▶ **Your goal**: Once you find the line containing "When a Ni substitutional" in the data below, copy it and each following line exactly, up to and including the line containing "When a H substitutional", and nothing else.
*** Begin section ***
We ran HSE06 (partly with r2SCAN force constants) + T-matrix and Boltzmann transport on Fe on In's site in bixbyite In2O3 (space group Ia-3) (S6-symmetric In site, neutral, 5 unpaired electrons, 1e20 defects/cm³) (remark: the same calculation in r2SCAN missed its lab check; leaves out scattering by the defect's spin or reorientation) and found that its mean phonon-defect scattering rate from the mass change alone (0.5 THz) is 0.0038 ns⁻¹, its mean phonon-defect scattering rate from the mass change alone (1 THz) is 0.059 ns⁻¹, its mean phonon-defect scattering rate from the mass change alone (1.5 THz) is 0.29 ns⁻¹, its mean phonon-defect scattering rate from the mass change alone (2 THz) is 0.98 ns⁻¹, its mean phonon-defect scattering rate from the mass change alone (3 THz) is 9.6 ns⁻¹ and its mean phonon-defect scattering rate from the mass change alone (4 THz) is 22 ns⁻¹.
We ran HSE06 (partly with r2SCAN force constants) + T-matrix and Boltzmann transport on a Sn substitutional on Si in beta-silicon nitride (uncharged defects, concentration 1×10^20 cm^-3) (remark: the same calculation in r2SCAN missed its lab check; this method makes the pure crystal's conductivity far too high) and found that its mean phonon-defect scattering rate from the mass change alone (2 THz) is 1.8 ns⁻¹, its mean phonon-defect scattering rate from the mass change alone (3 THz) is 17 ns⁻¹, its mean phonon-defect scattering rate from the mass change alone (4 THz) is 68 ns⁻¹, its mean phonon-defect scattering rate from the mass change alone (6 THz) is 190 ns⁻¹, its mean phonon-defect scattering rate from the mass change alone (8 THz) is 90 ns⁻¹ and its mean phonon-defect scattering rate from the mass change alone (12 THz) is 66 ns⁻¹.
When Na on Ga's site in β-Ga2O3 (space group C2/m) (octahedral Ga site, charge -2, no free-carrier scattering, 1e20 defects/cm³) is calculated with r2SCAN + T-matrix and Boltzmann transport (remark: this method missed its lab check on dopants that give free carriers), the mean phonon-defect scattering rate from the mass change alone (1.5 THz) is 0.17 ns⁻¹, the mean phonon-defect scattering rate from the mass change alone (2 THz) is 0.59 ns⁻¹, the mean phonon-defect scattering rate from the mass change alone (3 THz) is 2.4 ns⁻¹, the mean phonon-defect scattering rate from the mass change alone (4 THz) is 12 ns⁻¹ and the mean phonon-defect scattering rate from the mass change alone (6 THz) is 43 ns⁻¹.
When a Na substitutional on Zn in B4 zinc oxide (-1 charge state, 1 × 10²⁰ defects per cm³, excluding phonon scattering by free carriers) is calculated with PBEsol (partly with r2SCAN force constants) + T-matrix and Boltzmann transport (remark: the same calculation in r2SCAN missed its lab check on dopants that give free carriers), the mean phonon-defect scattering rate from the mass change alone (1.5 THz) is 0.36 ns⁻¹, the mean phonon-defect scattering rate from the mass change alone (2 THz) is 1.1 ns⁻¹, the mean phonon-defect scattering rate from the mass change alone (3 THz) is 10 ns⁻¹ and the mean phonon-defect scattering rate from the mass change alone (4 THz) is 28 ns⁻¹.
We ran PBEsol (partly with r2SCAN force constants) + T-matrix and Boltzmann transport on an Y substitutional on C in 3C-silicon carbide (defect charge +3, Y in a relaxed off-site position, scattering by free carriers excluded, 1e20 defects per cm³) (remark: the same calculation in r2SCAN missed its lab check on dopants that give free carriers; from a small supercell, whose images affect the defect strongly) and found that its mean phonon-defect scattering rate from the mass change alone (2 THz) is 0.70 ns⁻¹, its mean phonon-defect scattering rate from the mass change alone (3 THz) is 5.2 ns⁻¹, its mean phonon-defect scattering rate from the mass change alone (4 THz) is 32 ns⁻¹, its mean phonon-defect scattering rate from the mass change alone (6 THz) is 290 ns⁻¹, its mean phonon-defect scattering rate from the mass change alone (8 THz) is 85 ns⁻¹ and its mean phonon-defect scattering rate from the mass change alone (12 THz) is 76 ns⁻¹.
When a Sn substitutional on B in cubic boron arsenide (+1 charge state, 1 × 10²⁰ defects per cm³, excluding phonon scattering by free carriers) is calculated with r2SCAN + T-matrix and Boltzmann transport (remark: this method missed its lab check on dopants that give free carriers), the mean phonon-defect scattering rate from the mass change alone (1.5 THz) is 0.60 ns⁻¹, the mean phonon-defect scattering rate from the mass change alone (2 THz) is 2.5 ns⁻¹, the mean phonon-defect scattering rate from the mass change alone (3 THz) is 35 ns⁻¹, the mean phonon-defect scattering rate from the mass change alone (4 THz) is 130 ns⁻¹, the mean phonon-defect scattering rate from the mass change alone (6 THz) is 36 ns⁻¹ and the mean phonon-defect scattering rate from the mass change alone (8 THz) is 50 ns⁻¹.
When a Sb substitutional on Mg in rock-salt magnesium oxide (+1 charge state, 1 × 10²⁰ defects per cm³, excluding phonon scattering by free carriers) is calculated with HSE06 (partly with r2SCAN force constants) + T-matrix and Boltzmann transport (remark: the same calculation in r2SCAN missed its lab check on dopants that give free carriers), the mean phonon-defect scattering rate from the mass change alone (2 THz) is 2.4 ns⁻¹, the mean phonon-defect scattering rate from the mass change alone (3 THz) is 33 ns⁻¹, the mean phonon-defect scattering rate from the mass change alone (4 THz) is 400 ns⁻¹, the mean phonon-defect scattering rate from the mass change alone (6 THz) is 68 ns⁻¹, the mean phonon-defect scattering rate from the mass change alone (8 THz) is 29 ns⁻¹ and the mean phonon-defect scattering rate from the mass change alone (12 THz) is 21 ns⁻¹.
When a Be substitutional on Ga in zinc-blende gallium arsenide (-1 charge state, 1 × 10²⁰ defects per cm³, excluding phonon scattering by free carriers) is calculated with PBEsol (partly with r2SCAN force constants) + T-matrix and Boltzmann transport (remark: the same calculation in r2SCAN missed its lab check on dopants that give free carriers), the mean phonon-defect scattering rate from the mass change alone (0.5 THz) is 0.010 ns⁻¹, the mean phonon-defect scattering rate from the mass change alone (1 THz) is 0.18 ns⁻¹, the mean phonon-defect scattering rate from the mass change alone (1.5 THz) is 1.2 ns⁻¹, the mean phonon-defect scattering rate from the mass change alone (2 THz) is 6.7 ns⁻¹, the mean phonon-defect scattering rate from the mass change alone (3 THz) is 38 ns⁻¹ and the mean phonon-defect scattering rate from the mass change alone (4 THz) is 9.2 ns⁻¹.
When substitutional Zr in germanium-I (charge q = 0, with off-site relaxation of Zr, n_def = 1×10²⁰ cm⁻³) is calculated with r2SCAN + T-matrix and Boltzmann transport (remark: this method missed its lab check), the mean phonon-defect scattering rate from the mass change alone (0.5 THz) is 0.00073 ns⁻¹, the mean phonon-defect scattering rate from the mass change alone (1 THz) is 0.014 ns⁻¹, the mean phonon-defect scattering rate from the mass change alone (1.5 THz) is 0.11 ns⁻¹, the mean phonon-defect scattering rate from the mass change alone (2 THz) is 0.97 ns⁻¹, the mean phonon-defect scattering rate from the mass change alone (3 THz) is 1.8 ns⁻¹ and the mean phonon-defect scattering rate from the mass change alone (4 THz) is 0.69 ns⁻¹.
When a Ni substitutional on Si in zinc-blende GeSi (modeled as ordered, uncharged defects at 1E20/cm³) is calculated with r2SCAN + T-matrix and Boltzmann transport (remark: this method missed its lab check; rough, as its electronic state depends on the k-points; the real, disordered material conducts heat much less well), the mean phonon-defect scattering rate from the mass change alone (0.5 THz) is 0.0017 ns⁻¹, the mean phonon-defect scattering rate from the mass change alone (1 THz) is 0.031 ns⁻¹, the mean phonon-defect scattering rate from the mass change alone (1.5 THz) is 0.19 ns⁻¹, the mean phonon-defect scattering rate from the mass change alone (2 THz) is 0.94 ns⁻¹, the mean phonon-defect scattering rate from the mass change alone (3 THz) is 11 ns⁻¹ and the mean phonon-defect scattering rate from the mass change alone (4 THz) is 6.3 ns⁻¹.
When a H substitutional on O in alpha-aluminum oxide (space group No. 167) (charge state -1, off-site H (interstitial–vacancy-like), free-carrier scattering neglected, defect concentration 1×10²⁰ cm⁻³) is calculated with r2SCAN + T-matrix and Boltzmann transport (remark: this method missed its lab check on dopants that give free carriers), the mean phonon-defect scattering rate from the mass change alone (2 THz) is 0.020 ns⁻¹, the mean phonon-defect scattering rate from the mass change alone (3 THz) is 0.095 ns⁻¹, the mean phonon-defect scattering rate from the mass change alone (4 THz) is 0.28 ns⁻¹, the mean phonon-defect scattering rate from the mass change alone (6 THz) is 1.2 ns⁻¹, the mean phonon-defect scattering rate from the mass change alone (8 THz) is 2.5 ns⁻¹ and the mean phonon-defect scattering rate from the mass change alone (12 THz) is 12 ns⁻¹.
When substitutional Br in c-silicon (+1 charge state, 1 × 10²⁰ defects per cm³, excluding phonon scattering by free carriers) is calculated with r2SCAN + T-matrix and Boltzmann transport (remark: this method missed its lab check on dopants that give free carriers; rough, as its electronic state depends on the k-points), the mean phonon-defect scattering rate from the mass change alone (1 THz) is 0.099 ns⁻¹, the mean phonon-defect scattering rate from the mass change alone (1.5 THz) is 0.61 ns⁻¹, the mean phonon-defect scattering rate from the mass change alone (2 THz) is 2.7 ns⁻¹, the mean phonon-defect scattering rate from the mass change alone (3 THz) is 60 ns⁻¹, the mean phonon-defect scattering rate from the mass change alone (4 THz) is 89 ns⁻¹ and the mean phonon-defect scattering rate from the mass change alone (6 THz) is 44 ns⁻¹.
When a W substitutional on Ga in indium gallium zinc oxide (space group No. 160) (ordered host, 1×10²⁰ defects per cm³ in charge state +3, excluding free-carrier scattering) is calculated with PBEsol (partly with r2SCAN force constants) + T-matrix and Boltzmann transport (remark: the same calculation in r2SCAN missed its lab check on dopants that give free carriers; the real, disordered material conducts heat much less well), the mean phonon-defect scattering rate from the mass change alone (0.5 THz) is 0.017 ns⁻¹, the mean phonon-defect scattering rate from the mass change alone (1 THz) is 0.30 ns⁻¹, the mean phonon-defect scattering rate from the mass change alone (1.5 THz) is 2.0 ns⁻¹, the mean phonon-defect scattering rate from the mass change alone (2 THz) is 8.4 ns⁻¹, the mean phonon-defect scattering rate from the mass change alone (3 THz) is 24 ns⁻¹ and the mean phonon-defect scattering rate from the mass change alone (4 THz) is 40 ns⁻¹.
When a La substitutional on B in zinc-blende boron phosphide (charge q = 0, with off-site relaxation of La, n_def = 1×10²⁰ cm⁻³) is calculated with PBEsol (partly with r2SCAN force constants) + T-matrix and Boltzmann transport (remark: the same calculation in r2SCAN missed its lab check; from a small supercell, whose images affect the defect strongly; the force constants are rough), the mean phonon-defect scattering rate from the mass change alone (1.5 THz) is 0.84 ns⁻¹, the mean phonon-defect scattering rate from the mass change alone (2 THz) is 3.5 ns⁻¹, the mean phonon-defect scattering rate from the mass change alone (3 THz) is 49 ns⁻¹, the mean phonon-defect scattering rate from the mass change alone (4 THz) is 620 ns⁻¹, the mean phonon-defect scattering rate from the mass change alone (6 THz) is 82 ns⁻¹ and the mean phonon-defect scattering rate from the mass change alone (8 THz) is 68 ns⁻¹.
*** End section ***
▶ **The answer**:
When a Ni substitutional on Si in zinc-blende GeSi (modeled as ordered, uncharged defects at 1E20/cm³) is calculated with r2SCAN + T-matrix and Boltzmann transport (remark: this method missed its lab check; rough, as its electronic state depends on the k-points; the real, disordered material conducts heat much less well), the mean phonon-defect scattering rate from the mass change alone (0.5 THz) is 0.0017 ns⁻¹, the mean phonon-defect scattering rate from the mass change alone (1 THz) is 0.031 ns⁻¹, the mean phonon-defect scattering rate from the mass change alone (1.5 THz) is 0.19 ns⁻¹, the mean phonon-defect scattering rate from the mass change alone (2 THz) is 0.94 ns⁻¹, the mean phonon-defect scattering rate from the mass change alone (3 THz) is 11 ns⁻¹ and the mean phonon-defect scattering rate from the mass change alone (4 THz) is 6.3 ns⁻¹.
When a H substitutional on O in alpha-aluminum oxide (space group No. 167) (charge state -1, off-site H (interstitial–vacancy-like), free-carrier scattering neglected, defect concentration 1×10²⁰ cm⁻³) is calculated with r2SCAN + T-matrix and Boltzmann transport (remark: this method missed its lab check on dopants that give free carriers), the mean phonon-defect scattering rate from the mass change alone (2 THz) is 0.020 ns⁻¹, the mean phonon-defect scattering rate from the mass change alone (3 THz) is 0.095 ns⁻¹, the mean phonon-defect scattering rate from the mass change alone (4 THz) is 0.28 ns⁻¹, the mean phonon-defect scattering rate from the mass change alone (6 THz) is 1.2 ns⁻¹, the mean phonon-defect scattering rate from the mass change alone (8 THz) is 2.5 ns⁻¹ and the mean phonon-defect scattering rate from the mass change alone (12 THz) is 12 ns⁻¹.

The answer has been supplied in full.